*Task brief*.
Copy out the data below verbatim.

*Given data*.
According to PBEsol, La3O4Br in P4/mmm has an E_form of -3.3 eV/atom.
At the PBEsol level, CuAl2Se4 in P-42m shows a bulk modulus of 46 GPa.
According to r2SCAN, Ba4LiZn in P4/mmm has a V/N of 47 Å³ per atom.
According to PBEsol, Ga5AlN6 in P3m1 (remark: without LO-TO splitting) has a highest phonon wavenumber at q = 0 (without LO–TO splitting) of 777 1/cm.
At the r2SCAN level, MgInBr2Cl in P4/mmm (ε = +3% along [110], all other strain components zero) (remark: without LO-TO splitting) shows a highest phonon wavenumber at q = 0 (without LO–TO splitting) of 319 1/cm.
According to MS-PBEl, Zr2AuAg in Cmmm has an E_form of -0.4 eV/atom.
According to r2SCAN+rVV10, TiNiAl2 in Cmcm (on the lattice of ScNiAl2) has an electronic density of states near the Fermi level (within about 0.2 eV) of 0.642 states/eV per atom.
According to r2SCAN, Sn5C2Ge3 in Cm has a lowest Γ-point phonon frequency excluding acoustic modes (imaginary reported as negative) of 53.50 1/cm.
At the LDA level, PbClI in P3m1 shows a lowest Γ-point phonon frequency excluding acoustic modes (imaginary reported as negative) of 68.12 1/cm.
At the HSE06 level, 9R perovskite barium metasilicate (+2.4% (11-20) biaxial strain, out-of-plane dimension fixed) shows a calculated minimum direct band gap of 5.039 eV.
According to r2SCAN, Y4LaAl5 in P4/mmm (in the Y4ScAl5 lattice) has a ⟨dNN⟩ of 3.062 Å and a ⟨d⟩ from the La site to its 8 NNs of 3.215 Å.
At the r2SCAN+D3(BJ)-ATM level, Hg3In3As2PSe3 in Cm (+4.5% biaxial strain in the (010) plane) shows an E(ε) − E(0) of 34.03 meV/atom and an average in-plane normal stress (+ tensile, − compressive) of 4.226 GPa.
According to r2SCAN0, scandium dioxide (ScO2) in C2/m has a calculated minimum direct band gap of 6.516 eV.
According to BLYP, Sr2NF in R-3m has an effective mass of electrons of 0.32 m0.
At the r2SCANh level, Sr3Al2As3P in C2 (ε = +2.4% along [100], all other strain components zero) shows a calculated energy band gap of 2.0 eV.
At the r2SCAN level, SrCa3Mg6Ga2 in R3m shows a crystal density of 2.582 g/cm³, a ⟨dNN⟩ of 3.185 Å, a lattice parameter a of 6.068 Å, a c lattice constant of 29.84 Å, a mean nearest-neighbour (NN) distance of calcium for a coordination number of 16 of 3.596 Å and a mean nearest-neighbour (NN) distance of strontium for a coordination number of 16 of 3.621 Å.
At the GW (G0W0@HSE06) level, K4Sr4AsPBi2 in I4mm shows a calculated minimum direct band gap of 1.407 eV.
According to HLE16, MgB2GeO6 in R-3 has a mh* (harmonic average over directions) of 1.849 m0.
At the r2SCAN level, SrAg5Zn in I-4m2 shows an electronic density of states near the Fermi level (within about 0.2 eV) of 0.379 states/eV per atom.
According to LDA, Ba2LaNbO6 in C2/m has a calculated energy band gap of 3.1 eV.
According to r2SCAN, InHgBi2P2 in Pm (in the InHgBi2As2 lattice) has a lowest Γ-point phonon frequency excluding acoustic modes (imaginary reported as negative) of 33.18 1/cm.
At the HSE06 level, VMoN2 in Pnnm (in the NbMoN2 lattice) shows a calculated energy band gap of 0.0 eV.
According to r2SCAN+D3(BJ)+SOC, Hf2SnSe6 in R-3 (remark: doubtful: it includes the strain energy of another functional's geometry) has an E_form of -1.1 eV/atom.
According to r2SCAN+D3(BJ)-ATM, Cd2SeTe in P-4m2 (remark: doubtful) has a static dielectric constant κ of 10.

*Written response*.
According to PBEsol, La3O4Br in P4/mmm has an E_form of -3.3 eV/atom.
At the PBEsol level, CuAl2Se4 in P-42m shows a bulk modulus of 46 GPa.
According to r2SCAN, Ba4LiZn in P4/mmm has a V/N of 47 Å³ per atom.
According to PBEsol, Ga5AlN6 in P3m1 (remark: without LO-TO splitting) has a highest phonon wavenumber at q = 0 (without LO–TO splitting) of 777 1/cm.
At the r2SCAN level, MgInBr2Cl in P4/mmm (ε = +3% along [110], all other strain components zero) (remark: without LO-TO splitting) shows a highest phonon wavenumber at q = 0 (without LO–TO splitting) of 319 1/cm.
According to MS-PBEl, Zr2AuAg in Cmmm has an E_form of -0.4 eV/atom.
According to r2SCAN+rVV10, TiNiAl2 in Cmcm (on the lattice of ScNiAl2) has an electronic density of states near the Fermi level (within about 0.2 eV) of 0.642 states/eV per atom.
According to r2SCAN, Sn5C2Ge3 in Cm has a lowest Γ-point phonon frequency excluding acoustic modes (imaginary reported as negative) of 53.50 1/cm.
At the LDA level, PbClI in P3m1 shows a lowest Γ-point phonon frequency excluding acoustic modes (imaginary reported as negative) of 68.12 1/cm.
At the HSE06 level, 9R perovskite barium metasilicate (+2.4% (11-20) biaxial strain, out-of-plane dimension fixed) shows a calculated minimum direct band gap of 5.039 eV.
According to r2SCAN, Y4LaAl5 in P4/mmm (in the Y4ScAl5 lattice) has a ⟨dNN⟩ of 3.062 Å and a ⟨d⟩ from the La site to its 8 NNs of 3.215 Å.
At the r2SCAN+D3(BJ)-ATM level, Hg3In3As2PSe3 in Cm (+4.5% biaxial strain in the (010) plane) shows an E(ε) − E(0) of 34.03 meV/atom and an average in-plane normal stress (+ tensile, − compressive) of 4.226 GPa.
According to r2SCAN0, scandium dioxide (ScO2) in C2/m has a calculated minimum direct band gap of 6.516 eV.
According to BLYP, Sr2NF in R-3m has an effective mass of electrons of 0.32 m0.
At the r2SCANh level, Sr3Al2As3P in C2 (ε = +2.4% along [100], all other strain components zero) shows a calculated energy band gap of 2.0 eV.
At the r2SCAN level, SrCa3Mg6Ga2 in R3m shows a crystal density of 2.582 g/cm³, a ⟨dNN⟩ of 3.185 Å, a lattice parameter a of 6.068 Å, a c lattice constant of 29.84 Å, a mean nearest-neighbour (NN) distance of calcium for a coordination number of 16 of 3.596 Å and a mean nearest-neighbour (NN) distance of strontium for a coordination number of 16 of 3.621 Å.
At the GW (G0W0@HSE06) level, K4Sr4AsPBi2 in I4mm shows a calculated minimum direct band gap of 1.407 eV.
According to HLE16, MgB2GeO6 in R-3 has a mh* (harmonic average over directions) of 1.849 m0.
At the r2SCAN level, SrAg5Zn in I-4m2 shows an electronic density of states near the Fermi level (within about 0.2 eV) of 0.379 states/eV per atom.
According to LDA, Ba2LaNbO6 in C2/m has a calculated energy band gap of 3.1 eV.
According to r2SCAN, InHgBi2P2 in Pm (in the InHgBi2As2 lattice) has a lowest Γ-point phonon frequency excluding acoustic modes (imaginary reported as negative) of 33.18 1/cm.
At the HSE06 level, VMoN2 in Pnnm (in the NbMoN2 lattice) shows a calculated energy band gap of 0.0 eV.
According to r2SCAN+D3(BJ)+SOC, Hf2SnSe6 in R-3 (remark: doubtful: it includes the strain energy of another functional's geometry) has an E_form of -1.1 eV/atom.
According to r2SCAN+D3(BJ)-ATM, Cd2SeTe in P-4m2 (remark: doubtful) has a static dielectric constant κ of 10.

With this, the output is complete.